• _WORK REQUIRED_:
Where the records below show a line containing "At the r²SCAN level, PrRu₃B₂", start copying; end with the line containing "According to r²SCAN, MgAgIn₁₄", and copy it too.

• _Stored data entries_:

* * * * * * * * *

Computed values

compound, space group, theory, result
BaCo₆Ga₁₂, #166, r²SCAN, EFG Vzz (Ba) 3.71 ×10²¹ V/m²; asymmetry parameter η of the Ba EFG tensor 0.00; abs(CQ) for Ba 21.2 MHz; highest NQR transition frequency for Ba 10.6 MHz; EFG Vzz (Co) -0.65 ×10²¹ V/m²; asymmetry parameter η of the Co EFG tensor 0.64
CsSnICl2, P21/m, r2SCAN+rVV10, EFG Vzz (I) 39.0 ×10²¹ V/m²; asymmetry parameter η of the I EFG tensor 0.12; abs(CQ) for I 648 MHz; highest NQR transition frequency for I 194 MHz; EFG Vzz (Cl) 12.4 ×10²¹ V/m²; asymmetry parameter η of the Cl EFG tensor 0.06
CaV₄O₁₀, #25, r2SCAN+U, EFG Vzz (Ca) -3.16 ×10²¹ V/m²; asymmetry parameter η of the Ca EFG tensor 0.04; abs(CQ) for Ca 3.12 MHz; highest NQR transition frequency for Ca 0.668 MHz
CrMnInC, #164, r²SCAN, EFG Vzz (Cr) 1.46 ×10²¹ V/m²; asymmetry parameter η of the Cr EFG tensor 0.00; abs(CQ) for Cr 5.29 MHz; highest NQR transition frequency for Cr 2.65 MHz; EFG Vzz (Mn) -0.56 ×10²¹ V/m²; asymmetry parameter η of the Mn EFG tensor 0.00
CaHfSe₃, #194, r2SCAN+rVV10, EFG Vzz (Ca) 1.35 ×10²¹ V/m²; asymmetry parameter η of the Ca EFG tensor 0.00; abs(CQ) for Ca 1.34 MHz; highest NQR transition frequency for Ca 0.286 MHz; EFG Vzz (Hf) -14.5 ×10²¹ V/m²; asymmetry parameter η of the Hf EFG tensor 0.00
TiCo₄Pt, #216, r²SCAN, EFG Vzz (Ti) 0.00 ×10²¹ V/m²; EFG Vzz (Co) -5.43 ×10²¹ V/m²; asymmetry parameter η of the Co EFG tensor 0.00; abs(CQ) for Co 55.2 MHz; highest NQR transition frequency for Co 11.8 MHz; EFG Vzz (Pt) 0.00 ×10²¹ V/m²
HfTi₂Ni₃PdAs₄, #6, r²SCAN, EFG Vzz (Hf) -10.1 ×10²¹ V/m²; asymmetry parameter η of the Hf EFG tensor 0.18; abs(CQ) for Hf 822 MHz; highest NQR transition frequency for Hf 175 MHz
Zr₂NiCu₃Al₂, #156, r²SCAN, EFG Vzz (Ni) 1.56 ×10²¹ V/m²; asymmetry parameter η of the Ni EFG tensor 0.00; abs(CQ) for Ni 6.12 MHz; highest NQR transition frequency for Ni 3.06 MHz
Zr₄AgAu₃, #99, r²SCAN, EFG Vzz (Ag) -5.42 ×10²¹ V/m²; asymmetry parameter η of the Ag EFG tensor 0.00
RbZn₂AsH₂, #63, r²SCAN, EFG Vzz (Rb) 1.02 ×10²¹ V/m²; asymmetry parameter η of the Rb EFG tensor 0.01; abs(CQ) for Rb 3.29 MHz; highest NQR transition frequency for Rb 1.65 MHz; EFG Vzz (Zn) -2.55 ×10²¹ V/m²; asymmetry parameter η of the Zn EFG tensor 0.15
Au3Bi, P63/mmc, r²SCAN, EFG Vzz (Bi) -20.3 ×10²¹ V/m²; asymmetry parameter η of the Bi EFG tensor 0.00; abs(CQ) for Bi 207 MHz; highest NQR transition frequency for Bi 34.5 MHz
Ra₂YbTaO₆, #225, r²SCAN, EFG Vzz (Ra) -0.28 ×10²¹ V/m²; asymmetry parameter η of the Ra EFG tensor 0.00; EFG Vzz (Ta) -0.51 ×10²¹ V/m²; asymmetry parameter η of the Ta EFG tensor 0.00; abs(CQ) for Ta 39.2 MHz; highest NQR transition frequency for Ta 8.40 MHz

r2SCAN run on diamond cubic Si (Fd-3m), Pt on Si's site next to interstitial H, charge 0, Cs symmetry, atom: the defect's H, with 1 Pt as neighbours finished: on-site force constant (stiffest axis, with all other atoms held) = 14.6 eV/Å², on-site force constant (middle axis, with all other atoms held) = 1.15 eV/Å², on-site force constant (softest axis, with all other atoms held) = 1.13 eV/Å², harmonic zero-point energy with H less that with D = 56 meV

Computed values

1. CaSF [C2/m]: DFT (PBEsol) shear modulus (Hill average) 18.03 GPa, Young's modulus (Hill average) 48.49 GPa, Poisson's ratio (Hill average) 0.344, longitudinal speed of sound in a polycrystal 5.236 km/s, transverse speed of sound in a polycrystal 2.551 km/s
2. AuCu4Ni2 intermetallic [P-1]: EAM (force field) (remark: without LO-TO splitting) highest zone-center phonon 244 cm-1
3. barium lanthanum indium oxide Ba3La3InO9 [R3]: SevenNet-l3i5 (machine-learned potential) volume 19.2 Å³/atom
4. Hg6TeS3Se2, sheet, +1.6% in-plane biaxial strain: DFT-LDA calculated band gap 0.40 eV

DFT results

According to r²SCAN, Mn₃Ir [P6₃/mmc] has a magnetization M of 1.0 μB per atom.
According to r²SCAN, Ba₂SiSe₄ [P2₁/m] has a magnetization M of 0.0 μB per atom.
At the r²SCAN level, PrRu₃B₂ [P6/mmm] (remark: 4f moments left out) shows a magnetization M of 0.0 μB per atom.
At the r²SCAN level, Co3Ga [P63/mmc] shows a magnetization M of 1.2 μB per atom.
According to r²SCAN, LaPdSiH [P-6m2] has a magnetization M of 0.0 μB per atom.
At the r²SCAN level, YAlTe₃ [Ama2] shows a magnetization M of 0.0 μB per atom.
At the r2SCAN+rVV10 level, BiRhS [P2₁3] shows a magnetization M of 0.0 μB per atom.
According to GGA-PBEsol, zincblende HgSe [F-43m] has a magnetization M of 0.0 μB per atom.
According to r²SCAN, Pr₂CuSi₂ [C2/m] (remark: 4f moments left out) has a magnetization M of 0.0 μB per atom.
According to r2SCAN+U, NiHfF₆ [R-3] has a magnetization M of 0.0 μB per atom.
At the r2SCAN+rVV10 level, BaB₆ [Pm-3m] shows a magnetization M of 0.0 μB per atom.
At the GGA-PBEsol level, Sc₅Ru₃ [P6₃/mcm] shows a magnetization M of 0.0 μB per atom.
According to r2SCAN+U, MgV2O6 [C2/c] has a magnetization M of 0.0 μB per atom.
According to HSE06, Cu2ZnSiTe2Se2 [P1] has a magnetization M of 0.0 μB per atom.
According to r²SCAN, MgAgIn₁₄ [P4/mmm] has a magnetization M of 0.0 μB per atom.
According to r²SCAN, Al6Ge5 [R-3c] has a magnetization M of 0.0 μB per atom.
According to r²SCAN, NaLa₅Te₈ [I-4] has a magnetization M of 0.0 μB per atom.
According to r2SCAN+U, YCrO₄ [I4₁/a] (remark: the magnetic order is undecided) has a magnetization M of 0.0 μB per atom.
According to r2SCAN+U, Sr₃LaMnCrO₈ [Amm2] has a magnetization M of 0.0 μB per atom.
At the r2SCAN+U level, CaLaFeSnO₆ [Pc] shows a magnetization M of 0.0 μB per atom.
According to r²SCAN, Mn₃Co₄Ge [Im-3m] has a magnetization M of 1.6 μB per atom.
According to r²SCAN, Pr3Pd4Ge4 [Immm] (remark: 4f moments left out) has a magnetization M of 0.0 μB per atom.
At the GGA-PBEsol level, LiBa₂Sn₆ [P-3m1] shows a magnetization M of 0.0 μB per atom.
According to r²SCAN, Tb₂Rh₂Ge [C2/c] (remark: 4f moments left out) has a magnetization M of 0.0 μB per atom.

First-principles data

r2SCAN gives aluminum vanadate in I-43d, #220 a formation enthalpy of -2.82 eV per atom.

Calculated properties

Crystal	Space group	Theory	Remark	Formation energy [eV/atom]
CaInAlGe2	P3m1, #156	PET-OMAD-S (machine-learned potential)	-	-0.32
ZnHg4Se5	I-4	DFT (LDA)	doubtful: it includes the strain energy of another functional's geometry	-0.29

* * * * * * * * *

• _RESPONSE TO THE EXERCISE_:
At the r²SCAN level, PrRu₃B₂ [P6/mmm] (remark: 4f moments left out) shows a magnetization M of 0.0 μB per atom.
At the r²SCAN level, Co3Ga [P63/mmc] shows a magnetization M of 1.2 μB per atom.
According to r²SCAN, LaPdSiH [P-6m2] has a magnetization M of 0.0 μB per atom.
At the r²SCAN level, YAlTe₃ [Ama2] shows a magnetization M of 0.0 μB per atom.
At the r2SCAN+rVV10 level, BiRhS [P2₁3] shows a magnetization M of 0.0 μB per atom.
According to GGA-PBEsol, zincblende HgSe [F-43m] has a magnetization M of 0.0 μB per atom.
According to r²SCAN, Pr₂CuSi₂ [C2/m] (remark: 4f moments left out) has a magnetization M of 0.0 μB per atom.
According to r2SCAN+U, NiHfF₆ [R-3] has a magnetization M of 0.0 μB per atom.
At the r2SCAN+rVV10 level, BaB₆ [Pm-3m] shows a magnetization M of 0.0 μB per atom.
At the GGA-PBEsol level, Sc₅Ru₃ [P6₃/mcm] shows a magnetization M of 0.0 μB per atom.
According to r2SCAN+U, MgV2O6 [C2/c] has a magnetization M of 0.0 μB per atom.
According to HSE06, Cu2ZnSiTe2Se2 [P1] has a magnetization M of 0.0 μB per atom.
According to r²SCAN, MgAgIn₁₄ [P4/mmm] has a magnetization M of 0.0 μB per atom.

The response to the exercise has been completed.